- _Instructions for the task_:
Every record, down to the last line, must be given again exactly.

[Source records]
Start of Block
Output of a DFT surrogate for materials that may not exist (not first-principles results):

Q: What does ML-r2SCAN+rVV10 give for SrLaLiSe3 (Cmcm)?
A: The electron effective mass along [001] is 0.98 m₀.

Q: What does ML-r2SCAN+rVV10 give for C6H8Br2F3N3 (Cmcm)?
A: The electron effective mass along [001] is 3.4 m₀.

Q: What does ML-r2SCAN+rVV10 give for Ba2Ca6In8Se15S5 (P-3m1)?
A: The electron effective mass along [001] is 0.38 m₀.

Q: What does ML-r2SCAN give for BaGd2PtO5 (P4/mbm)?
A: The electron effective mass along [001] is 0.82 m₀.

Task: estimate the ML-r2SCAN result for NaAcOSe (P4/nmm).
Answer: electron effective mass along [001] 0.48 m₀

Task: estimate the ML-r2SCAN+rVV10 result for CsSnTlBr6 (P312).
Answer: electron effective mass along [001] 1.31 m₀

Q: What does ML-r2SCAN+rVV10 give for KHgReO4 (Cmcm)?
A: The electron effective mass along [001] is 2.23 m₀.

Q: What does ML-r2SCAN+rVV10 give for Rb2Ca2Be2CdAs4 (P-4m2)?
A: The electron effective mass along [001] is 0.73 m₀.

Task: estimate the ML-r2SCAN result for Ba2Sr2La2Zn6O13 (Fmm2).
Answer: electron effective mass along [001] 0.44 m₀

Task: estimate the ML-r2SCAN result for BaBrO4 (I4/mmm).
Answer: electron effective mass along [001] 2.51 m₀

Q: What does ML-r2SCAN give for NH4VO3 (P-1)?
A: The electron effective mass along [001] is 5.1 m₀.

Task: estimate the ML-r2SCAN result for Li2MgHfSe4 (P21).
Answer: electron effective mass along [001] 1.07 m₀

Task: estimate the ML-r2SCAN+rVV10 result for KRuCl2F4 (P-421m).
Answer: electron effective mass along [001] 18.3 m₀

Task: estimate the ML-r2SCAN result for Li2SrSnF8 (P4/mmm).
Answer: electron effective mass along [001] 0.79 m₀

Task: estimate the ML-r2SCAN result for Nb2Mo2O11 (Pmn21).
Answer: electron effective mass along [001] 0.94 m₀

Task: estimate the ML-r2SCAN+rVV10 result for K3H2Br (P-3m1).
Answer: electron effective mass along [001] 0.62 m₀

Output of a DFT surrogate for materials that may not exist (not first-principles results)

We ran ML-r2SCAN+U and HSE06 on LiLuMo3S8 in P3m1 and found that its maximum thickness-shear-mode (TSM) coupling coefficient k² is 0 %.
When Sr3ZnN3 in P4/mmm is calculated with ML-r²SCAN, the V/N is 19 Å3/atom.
End of Block
- _The answer_:
Output of a DFT surrogate for materials that may not exist (not first-principles results):

Q: What does ML-r2SCAN+rVV10 give for SrLaLiSe3 (Cmcm)?
A: The electron effective mass along [001] is 0.98 m₀.

Q: What does ML-r2SCAN+rVV10 give for C6H8Br2F3N3 (Cmcm)?
A: The electron effective mass along [001] is 3.4 m₀.

Q: What does ML-r2SCAN+rVV10 give for Ba2Ca6In8Se15S5 (P-3m1)?
A: The electron effective mass along [001] is 0.38 m₀.

Q: What does ML-r2SCAN give for BaGd2PtO5 (P4/mbm)?
A: The electron effective mass along [001] is 0.82 m₀.

Task: estimate the ML-r2SCAN result for NaAcOSe (P4/nmm).
Answer: electron effective mass along [001] 0.48 m₀

Task: estimate the ML-r2SCAN+rVV10 result for CsSnTlBr6 (P312).
Answer: electron effective mass along [001] 1.31 m₀

Q: What does ML-r2SCAN+rVV10 give for KHgReO4 (Cmcm)?
A: The electron effective mass along [001] is 2.23 m₀.

Q: What does ML-r2SCAN+rVV10 give for Rb2Ca2Be2CdAs4 (P-4m2)?
A: The electron effective mass along [001] is 0.73 m₀.

Task: estimate the ML-r2SCAN result for Ba2Sr2La2Zn6O13 (Fmm2).
Answer: electron effective mass along [001] 0.44 m₀

Task: estimate the ML-r2SCAN result for BaBrO4 (I4/mmm).
Answer: electron effective mass along [001] 2.51 m₀

Q: What does ML-r2SCAN give for NH4VO3 (P-1)?
A: The electron effective mass along [001] is 5.1 m₀.

Task: estimate the ML-r2SCAN result for Li2MgHfSe4 (P21).
Answer: electron effective mass along [001] 1.07 m₀

Task: estimate the ML-r2SCAN+rVV10 result for KRuCl2F4 (P-421m).
Answer: electron effective mass along [001] 18.3 m₀

Task: estimate the ML-r2SCAN result for Li2SrSnF8 (P4/mmm).
Answer: electron effective mass along [001] 0.79 m₀

Task: estimate the ML-r2SCAN result for Nb2Mo2O11 (Pmn21).
Answer: electron effective mass along [001] 0.94 m₀

Task: estimate the ML-r2SCAN+rVV10 result for K3H2Br (P-3m1).
Answer: electron effective mass along [001] 0.62 m₀

Output of a DFT surrogate for materials that may not exist (not first-principles results)

We ran ML-r2SCAN+U and HSE06 on LiLuMo3S8 in P3m1 and found that its maximum thickness-shear-mode (TSM) coupling coefficient k² is 0 %.
When Sr3ZnN3 in P4/mmm is calculated with ML-r²SCAN, the V/N is 19 Å3/atom.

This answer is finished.